=== Task description ===
Below are the records. Retype exactly the lines between the lines holding "1.339 Å | - |" and "2.636 Å | - |", inclusive.

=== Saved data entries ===
○ ○ ○

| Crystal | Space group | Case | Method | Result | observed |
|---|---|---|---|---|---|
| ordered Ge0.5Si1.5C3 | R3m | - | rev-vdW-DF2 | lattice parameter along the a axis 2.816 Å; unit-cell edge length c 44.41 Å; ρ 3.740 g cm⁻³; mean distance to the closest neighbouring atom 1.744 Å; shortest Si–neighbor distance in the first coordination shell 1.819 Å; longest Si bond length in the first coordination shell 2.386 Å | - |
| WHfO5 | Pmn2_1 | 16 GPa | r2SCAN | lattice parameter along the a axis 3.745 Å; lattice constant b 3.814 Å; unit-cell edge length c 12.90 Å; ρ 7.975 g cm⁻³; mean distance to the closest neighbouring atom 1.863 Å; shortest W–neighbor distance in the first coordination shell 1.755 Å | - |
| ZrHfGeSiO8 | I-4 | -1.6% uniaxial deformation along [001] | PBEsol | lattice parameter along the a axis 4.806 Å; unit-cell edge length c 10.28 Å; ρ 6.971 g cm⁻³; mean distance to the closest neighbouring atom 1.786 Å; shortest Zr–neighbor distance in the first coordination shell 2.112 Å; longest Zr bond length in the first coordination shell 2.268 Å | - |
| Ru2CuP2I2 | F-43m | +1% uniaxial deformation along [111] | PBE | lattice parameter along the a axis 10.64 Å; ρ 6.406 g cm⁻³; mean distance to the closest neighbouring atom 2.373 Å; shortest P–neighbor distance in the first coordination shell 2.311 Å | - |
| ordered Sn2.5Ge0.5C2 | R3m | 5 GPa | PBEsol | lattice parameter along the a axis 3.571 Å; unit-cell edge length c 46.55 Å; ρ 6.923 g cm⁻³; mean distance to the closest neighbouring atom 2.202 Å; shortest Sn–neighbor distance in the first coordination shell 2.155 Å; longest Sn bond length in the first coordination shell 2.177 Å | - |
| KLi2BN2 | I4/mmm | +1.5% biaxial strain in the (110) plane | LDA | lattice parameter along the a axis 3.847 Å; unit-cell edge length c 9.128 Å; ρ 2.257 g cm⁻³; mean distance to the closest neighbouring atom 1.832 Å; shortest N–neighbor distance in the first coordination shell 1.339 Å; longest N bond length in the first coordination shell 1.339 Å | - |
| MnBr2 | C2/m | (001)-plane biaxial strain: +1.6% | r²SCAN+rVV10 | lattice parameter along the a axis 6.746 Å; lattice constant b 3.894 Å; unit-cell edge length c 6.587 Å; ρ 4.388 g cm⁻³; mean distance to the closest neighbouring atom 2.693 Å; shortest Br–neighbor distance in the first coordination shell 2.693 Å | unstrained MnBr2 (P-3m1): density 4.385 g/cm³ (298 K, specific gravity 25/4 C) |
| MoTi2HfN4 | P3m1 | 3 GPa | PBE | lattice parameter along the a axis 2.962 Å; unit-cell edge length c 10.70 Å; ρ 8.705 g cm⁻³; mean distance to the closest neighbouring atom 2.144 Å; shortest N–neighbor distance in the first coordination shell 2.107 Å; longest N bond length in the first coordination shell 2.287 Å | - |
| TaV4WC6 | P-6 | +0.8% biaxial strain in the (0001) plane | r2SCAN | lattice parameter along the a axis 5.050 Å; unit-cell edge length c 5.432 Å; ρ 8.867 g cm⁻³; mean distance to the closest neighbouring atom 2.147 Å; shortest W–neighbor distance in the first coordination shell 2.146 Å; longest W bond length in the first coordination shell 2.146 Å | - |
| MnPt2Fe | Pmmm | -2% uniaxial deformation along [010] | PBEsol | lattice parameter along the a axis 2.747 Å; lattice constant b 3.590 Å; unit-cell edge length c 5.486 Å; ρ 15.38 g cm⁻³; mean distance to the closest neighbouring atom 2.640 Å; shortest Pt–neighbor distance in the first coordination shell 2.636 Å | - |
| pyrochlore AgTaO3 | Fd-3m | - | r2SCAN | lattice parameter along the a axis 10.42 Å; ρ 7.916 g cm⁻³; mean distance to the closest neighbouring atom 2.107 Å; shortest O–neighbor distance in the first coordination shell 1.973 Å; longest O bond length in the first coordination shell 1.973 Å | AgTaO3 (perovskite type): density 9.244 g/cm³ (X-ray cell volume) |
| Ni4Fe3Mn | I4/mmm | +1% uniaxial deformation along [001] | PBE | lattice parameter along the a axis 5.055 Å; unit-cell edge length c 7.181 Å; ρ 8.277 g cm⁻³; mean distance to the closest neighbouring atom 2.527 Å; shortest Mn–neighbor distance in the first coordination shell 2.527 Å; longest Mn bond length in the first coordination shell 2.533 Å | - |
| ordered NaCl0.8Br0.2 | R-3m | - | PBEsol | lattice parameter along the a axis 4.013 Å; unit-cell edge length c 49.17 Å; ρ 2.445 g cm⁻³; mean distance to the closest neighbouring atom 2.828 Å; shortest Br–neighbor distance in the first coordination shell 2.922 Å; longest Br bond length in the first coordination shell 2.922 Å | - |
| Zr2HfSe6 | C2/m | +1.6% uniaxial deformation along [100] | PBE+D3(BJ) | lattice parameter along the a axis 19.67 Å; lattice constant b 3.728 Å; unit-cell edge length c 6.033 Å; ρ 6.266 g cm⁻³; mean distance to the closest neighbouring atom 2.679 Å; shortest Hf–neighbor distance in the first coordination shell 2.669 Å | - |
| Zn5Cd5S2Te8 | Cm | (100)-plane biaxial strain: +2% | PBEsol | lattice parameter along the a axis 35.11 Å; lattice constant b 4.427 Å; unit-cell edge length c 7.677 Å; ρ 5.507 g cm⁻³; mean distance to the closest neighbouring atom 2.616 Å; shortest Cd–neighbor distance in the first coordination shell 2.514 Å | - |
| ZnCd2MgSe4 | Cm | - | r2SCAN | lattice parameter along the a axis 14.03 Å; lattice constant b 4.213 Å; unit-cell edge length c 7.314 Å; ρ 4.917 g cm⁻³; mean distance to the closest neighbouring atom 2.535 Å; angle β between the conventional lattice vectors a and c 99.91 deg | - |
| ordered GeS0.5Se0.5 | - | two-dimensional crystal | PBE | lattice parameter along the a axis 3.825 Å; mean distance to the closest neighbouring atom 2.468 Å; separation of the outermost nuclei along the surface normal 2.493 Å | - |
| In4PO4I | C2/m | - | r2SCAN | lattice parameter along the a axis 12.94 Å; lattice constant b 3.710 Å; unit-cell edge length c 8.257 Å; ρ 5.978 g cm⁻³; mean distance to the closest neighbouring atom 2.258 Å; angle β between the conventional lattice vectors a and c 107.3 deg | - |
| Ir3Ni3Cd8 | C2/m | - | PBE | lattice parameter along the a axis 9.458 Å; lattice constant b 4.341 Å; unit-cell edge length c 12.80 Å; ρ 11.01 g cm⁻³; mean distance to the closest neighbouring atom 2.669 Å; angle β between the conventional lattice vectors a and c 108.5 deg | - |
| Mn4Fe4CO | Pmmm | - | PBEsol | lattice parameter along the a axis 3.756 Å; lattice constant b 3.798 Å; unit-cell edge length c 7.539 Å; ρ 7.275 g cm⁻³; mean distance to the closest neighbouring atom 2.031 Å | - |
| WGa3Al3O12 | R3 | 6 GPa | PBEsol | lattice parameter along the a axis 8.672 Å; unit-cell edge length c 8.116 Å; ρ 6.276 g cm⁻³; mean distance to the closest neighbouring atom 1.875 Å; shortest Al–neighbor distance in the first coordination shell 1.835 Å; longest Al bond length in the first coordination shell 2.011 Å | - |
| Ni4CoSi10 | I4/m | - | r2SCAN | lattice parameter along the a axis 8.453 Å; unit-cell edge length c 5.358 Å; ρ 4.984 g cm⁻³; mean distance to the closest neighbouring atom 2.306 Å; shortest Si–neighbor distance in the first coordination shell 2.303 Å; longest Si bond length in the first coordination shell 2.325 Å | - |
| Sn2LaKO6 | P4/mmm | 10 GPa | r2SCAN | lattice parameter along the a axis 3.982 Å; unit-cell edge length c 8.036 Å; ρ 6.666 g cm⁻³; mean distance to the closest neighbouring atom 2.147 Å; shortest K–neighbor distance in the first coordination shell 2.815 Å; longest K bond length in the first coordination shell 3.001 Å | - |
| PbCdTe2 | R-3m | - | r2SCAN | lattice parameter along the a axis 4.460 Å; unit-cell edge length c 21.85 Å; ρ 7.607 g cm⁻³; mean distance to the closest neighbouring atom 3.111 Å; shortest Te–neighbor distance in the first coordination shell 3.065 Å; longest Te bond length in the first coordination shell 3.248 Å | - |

○ ○ ○

=== Response below ===
| KLi2BN2 | I4/mmm | +1.5% biaxial strain in the (110) plane | LDA | lattice parameter along the a axis 3.847 Å; unit-cell edge length c 9.128 Å; ρ 2.257 g cm⁻³; mean distance to the closest neighbouring atom 1.832 Å; shortest N–neighbor distance in the first coordination shell 1.339 Å; longest N bond length in the first coordination shell 1.339 Å | - |
| MnBr2 | C2/m | (001)-plane biaxial strain: +1.6% | r²SCAN+rVV10 | lattice parameter along the a axis 6.746 Å; lattice constant b 3.894 Å; unit-cell edge length c 6.587 Å; ρ 4.388 g cm⁻³; mean distance to the closest neighbouring atom 2.693 Å; shortest Br–neighbor distance in the first coordination shell 2.693 Å | unstrained MnBr2 (P-3m1): density 4.385 g/cm³ (298 K, specific gravity 25/4 C) |
| MoTi2HfN4 | P3m1 | 3 GPa | PBE | lattice parameter along the a axis 2.962 Å; unit-cell edge length c 10.70 Å; ρ 8.705 g cm⁻³; mean distance to the closest neighbouring atom 2.144 Å; shortest N–neighbor distance in the first coordination shell 2.107 Å; longest N bond length in the first coordination shell 2.287 Å | - |
| TaV4WC6 | P-6 | +0.8% biaxial strain in the (0001) plane | r2SCAN | lattice parameter along the a axis 5.050 Å; unit-cell edge length c 5.432 Å; ρ 8.867 g cm⁻³; mean distance to the closest neighbouring atom 2.147 Å; shortest W–neighbor distance in the first coordination shell 2.146 Å; longest W bond length in the first coordination shell 2.146 Å | - |
| MnPt2Fe | Pmmm | -2% uniaxial deformation along [010] | PBEsol | lattice parameter along the a axis 2.747 Å; lattice constant b 3.590 Å; unit-cell edge length c 5.486 Å; ρ 15.38 g cm⁻³; mean distance to the closest neighbouring atom 2.640 Å; shortest Pt–neighbor distance in the first coordination shell 2.636 Å | - |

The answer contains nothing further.